* [Your assignment]
Search the material below for the word "between". Copy every line where it is found.

*** Block opens ***

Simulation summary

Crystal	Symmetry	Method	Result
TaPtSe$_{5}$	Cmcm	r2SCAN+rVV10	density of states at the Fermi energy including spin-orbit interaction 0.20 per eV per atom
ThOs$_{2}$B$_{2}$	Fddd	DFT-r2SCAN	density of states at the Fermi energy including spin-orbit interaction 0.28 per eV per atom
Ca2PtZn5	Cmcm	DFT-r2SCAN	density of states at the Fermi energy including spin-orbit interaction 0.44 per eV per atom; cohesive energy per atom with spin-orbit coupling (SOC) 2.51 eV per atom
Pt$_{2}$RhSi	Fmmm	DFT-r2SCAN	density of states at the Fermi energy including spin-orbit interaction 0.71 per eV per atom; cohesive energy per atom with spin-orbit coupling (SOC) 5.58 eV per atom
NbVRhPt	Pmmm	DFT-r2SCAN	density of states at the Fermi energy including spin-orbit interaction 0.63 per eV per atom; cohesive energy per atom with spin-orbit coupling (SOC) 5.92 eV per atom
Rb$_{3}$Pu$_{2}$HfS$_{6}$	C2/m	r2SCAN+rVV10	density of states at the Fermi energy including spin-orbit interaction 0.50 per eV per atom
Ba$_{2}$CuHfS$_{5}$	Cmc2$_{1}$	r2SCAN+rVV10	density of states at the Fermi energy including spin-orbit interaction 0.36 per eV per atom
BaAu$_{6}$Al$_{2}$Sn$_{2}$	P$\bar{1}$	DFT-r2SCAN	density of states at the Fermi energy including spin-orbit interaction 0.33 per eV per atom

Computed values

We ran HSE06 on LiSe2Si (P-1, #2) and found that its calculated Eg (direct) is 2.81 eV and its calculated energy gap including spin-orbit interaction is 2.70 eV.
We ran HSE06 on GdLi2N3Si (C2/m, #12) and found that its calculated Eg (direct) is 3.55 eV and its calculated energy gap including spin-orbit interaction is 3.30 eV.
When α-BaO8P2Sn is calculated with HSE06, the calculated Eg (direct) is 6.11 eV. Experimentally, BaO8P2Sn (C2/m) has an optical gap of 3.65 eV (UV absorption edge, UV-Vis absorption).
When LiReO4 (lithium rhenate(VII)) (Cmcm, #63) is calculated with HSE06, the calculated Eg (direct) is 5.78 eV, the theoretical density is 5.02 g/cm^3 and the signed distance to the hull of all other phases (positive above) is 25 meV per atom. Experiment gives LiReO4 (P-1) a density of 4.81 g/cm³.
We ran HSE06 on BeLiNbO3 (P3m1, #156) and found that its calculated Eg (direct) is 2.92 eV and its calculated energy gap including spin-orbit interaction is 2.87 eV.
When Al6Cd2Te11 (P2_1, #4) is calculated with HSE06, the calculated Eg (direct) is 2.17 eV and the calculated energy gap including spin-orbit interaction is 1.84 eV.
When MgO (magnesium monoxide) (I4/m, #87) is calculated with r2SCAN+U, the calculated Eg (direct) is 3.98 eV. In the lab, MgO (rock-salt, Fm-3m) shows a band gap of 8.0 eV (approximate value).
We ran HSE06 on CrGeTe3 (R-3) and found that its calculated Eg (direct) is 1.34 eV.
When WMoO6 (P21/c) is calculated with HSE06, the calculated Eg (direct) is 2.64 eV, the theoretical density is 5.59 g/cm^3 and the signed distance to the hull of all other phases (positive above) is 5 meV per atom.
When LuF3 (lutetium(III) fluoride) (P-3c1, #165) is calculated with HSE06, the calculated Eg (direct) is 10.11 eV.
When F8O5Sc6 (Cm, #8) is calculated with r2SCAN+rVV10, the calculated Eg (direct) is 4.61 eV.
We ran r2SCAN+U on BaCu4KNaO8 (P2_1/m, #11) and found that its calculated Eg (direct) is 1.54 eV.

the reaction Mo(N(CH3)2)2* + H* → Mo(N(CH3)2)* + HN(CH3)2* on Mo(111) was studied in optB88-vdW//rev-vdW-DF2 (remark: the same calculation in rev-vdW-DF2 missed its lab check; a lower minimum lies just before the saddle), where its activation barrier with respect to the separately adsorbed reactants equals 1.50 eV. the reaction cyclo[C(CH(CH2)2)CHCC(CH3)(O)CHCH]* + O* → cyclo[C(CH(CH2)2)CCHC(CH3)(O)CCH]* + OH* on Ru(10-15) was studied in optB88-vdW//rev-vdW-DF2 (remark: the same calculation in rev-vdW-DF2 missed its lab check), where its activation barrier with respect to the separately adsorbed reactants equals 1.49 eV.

*** Block closes ***
*** Block opens ***

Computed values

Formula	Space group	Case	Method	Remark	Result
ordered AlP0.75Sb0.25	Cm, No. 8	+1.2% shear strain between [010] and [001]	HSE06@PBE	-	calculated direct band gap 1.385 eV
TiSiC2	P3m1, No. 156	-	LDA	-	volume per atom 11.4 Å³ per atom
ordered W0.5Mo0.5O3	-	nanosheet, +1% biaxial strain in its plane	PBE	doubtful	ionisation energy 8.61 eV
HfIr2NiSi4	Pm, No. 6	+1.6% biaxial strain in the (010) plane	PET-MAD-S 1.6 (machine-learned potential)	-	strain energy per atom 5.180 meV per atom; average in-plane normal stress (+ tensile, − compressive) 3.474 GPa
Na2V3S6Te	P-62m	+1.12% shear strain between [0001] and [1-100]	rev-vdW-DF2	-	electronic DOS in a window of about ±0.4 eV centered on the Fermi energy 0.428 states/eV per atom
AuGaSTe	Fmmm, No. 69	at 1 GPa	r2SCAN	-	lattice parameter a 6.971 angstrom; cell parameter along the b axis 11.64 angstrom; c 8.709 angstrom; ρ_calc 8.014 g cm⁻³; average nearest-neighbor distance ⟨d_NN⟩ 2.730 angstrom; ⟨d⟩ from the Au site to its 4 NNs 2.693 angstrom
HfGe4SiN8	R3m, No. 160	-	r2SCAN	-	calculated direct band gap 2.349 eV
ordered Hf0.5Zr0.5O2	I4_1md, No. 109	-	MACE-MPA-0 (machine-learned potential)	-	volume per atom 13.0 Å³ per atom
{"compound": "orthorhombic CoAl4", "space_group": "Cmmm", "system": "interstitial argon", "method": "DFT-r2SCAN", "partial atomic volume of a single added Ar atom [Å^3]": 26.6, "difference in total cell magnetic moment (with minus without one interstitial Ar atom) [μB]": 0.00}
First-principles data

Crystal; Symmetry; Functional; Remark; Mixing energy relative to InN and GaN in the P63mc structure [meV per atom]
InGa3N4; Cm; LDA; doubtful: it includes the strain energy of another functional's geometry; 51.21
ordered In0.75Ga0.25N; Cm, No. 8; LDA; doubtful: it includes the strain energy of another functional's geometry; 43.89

*** Block closes ***

* [Expected answer]
ordered AlP0.75Sb0.25	Cm, No. 8	+1.2% shear strain between [010] and [001]	HSE06@PBE	-	calculated direct band gap 1.385 eV
Na2V3S6Te	P-62m	+1.12% shear strain between [0001] and [1-100]	rev-vdW-DF2	-	electronic DOS in a window of about ±0.4 eV centered on the Fermi energy 0.428 states/eV per atom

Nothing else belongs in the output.